Scan the data for "covered" and copy the lines it appears in.

***** Data provided

Estimated by a model fitted to DFT

crystal; method; remark; work of separation [J/m2]
film of HoTl(100) on WO3(001); ML-r2SCAN+rVV10; this method failed a lab check: work of separation; 3.87
film of NiSb(0001) on Ge(111); ML-r2SCAN+rVV10; this method failed a lab check: work of separation; 2.97
film of K(111) on Dy(0001); ML-r2SCAN+rVV10; -; 0.64
film of TaB(001) on TiB(001); ML-r2SCAN+rVV10; -; 4.54
film of Nb2O5(100) on KBiS2(10-14); ML-r2SCAN+rVV10; -; 0.48
film of LaSn3(110) on Zr3Te(110); ML-r2SCAN+rVV10; -; 2.96
ZrO2(110) (polar orthorhombic hafnia structure) covered by Sb(0001); ML-r2SCAN+rVV10; this method failed a lab check: a work of adhesion's change between two substrates; 0.51
film of Ba3SnO(110) on NaCl(100); ML-r2SCAN+rVV10; this method failed a lab check: work of separation; 0.29
film of Ag2GeS3(100) on BaMg2Bi2(10-11); ML-r2SCAN+rVV10; -; 0.65
film of Li(111) on WSe2(0001); ML-r2SCAN+rVV10; this method failed a lab check: work of separation; 0.79
film of FeNi(001) on ZrAl3(101); ML-r2SCAN+rVV10; -; 3.42
film of Na4OI2(001) on SrTe(100); ML-r2SCAN+rVV10; -; 0.51
film of Zr3O(0001) on Ca4Sb2O(001); ML-r2SCAN+rVV10; this method failed a lab check: work of separation; 1.38
film of Mo2GaC(10-12) on Nb2AlC(10-10); ML-r2SCAN+rVV10; -; 4.01
Pnnm OsAs2(010) on P4/mbm RbAlF4(100); ML-r2SCAN+rVV10; -; 0.29
P63/mmc Ho(10-11) on P63/mcm Ti5Si3(0001); ML-r2SCAN+rVV10; -; 2.95
film of Sr2SnS4(100) on Sr2GeSe4(010); ML-r2SCAN+rVV10; -; 1.1
film of Ru(0001) on Ba2ZnAs2(010); ML-r2SCAN+rVV10; this method failed a lab check: work of separation; 1.55
film of Ti3AlC(100) on WSi2(001); ML-r2SCAN+rVV10; -; 3.65
film of SrGa4(112) on ZrRh3(100); ML-r2SCAN+rVV10; -; 3.77
film of LuMg(110) on CaNb2O6(010); ML-r2SCAN+rVV10; this method failed a lab check: work of separation; 2.2
film of SiTe2(01-11) on Sc3InN(110); ML-r2SCAN+rVV10; -; 2.15
film of Mg(0001) on InPO4(112); ML-r2SCAN+rVV10; this method failed a lab check: work of separation; 1.74
Fm-3m Au(111) on Pm-3m SrMg(111); ML-r2SCAN+rVV10; -; 2.52
P42/mnm TaO2(100) on Pnma Ir3Si4(100); ML-r2SCAN+rVV10; -; 1.62
film of ScS(100) on Cu3TaS4(100); ML-r2SCAN+rVV10; this method failed a lab check: work of separation; 1.32
film of NbSb2(20-1) on TbZn(110); ML-r2SCAN+rVV10; -; 2.2
Fm-3m Ag(111) on P-3m1 Ge2Sb2Te5(0001); ML-r2SCAN+rVV10; this method failed a lab check: work of separation; 0.81
film of cubic GeTe(110) on AgAlS2(101); ML-r2SCAN+rVV10; -; 0.66
TaN-terminated Ta2N(−12−11) (ε-Fe2N type) covered by CuPd(110); ML-r2SCAN+rVV10; this method has passed no lab check, and failed one on pairs that react; 3.91
film of TmIn3(110) on LaBi(100); ML-r2SCAN+rVV10; -; 1.18
film of YPd3(110) on FeNi3(110); ML-r2SCAN+rVV10; -; 3.41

**********

• **Result for this task**
ZrO2(110) (polar orthorhombic hafnia structure) covered by Sb(0001); ML-r2SCAN+rVV10; this method failed a lab check: a work of adhesion's change between two substrates; 0.51
TaN-terminated Ta2N(−12−11) (ε-Fe2N type) covered by CuPd(110); ML-r2SCAN+rVV10; this method has passed no lab check, and failed one on pairs that react; 3.91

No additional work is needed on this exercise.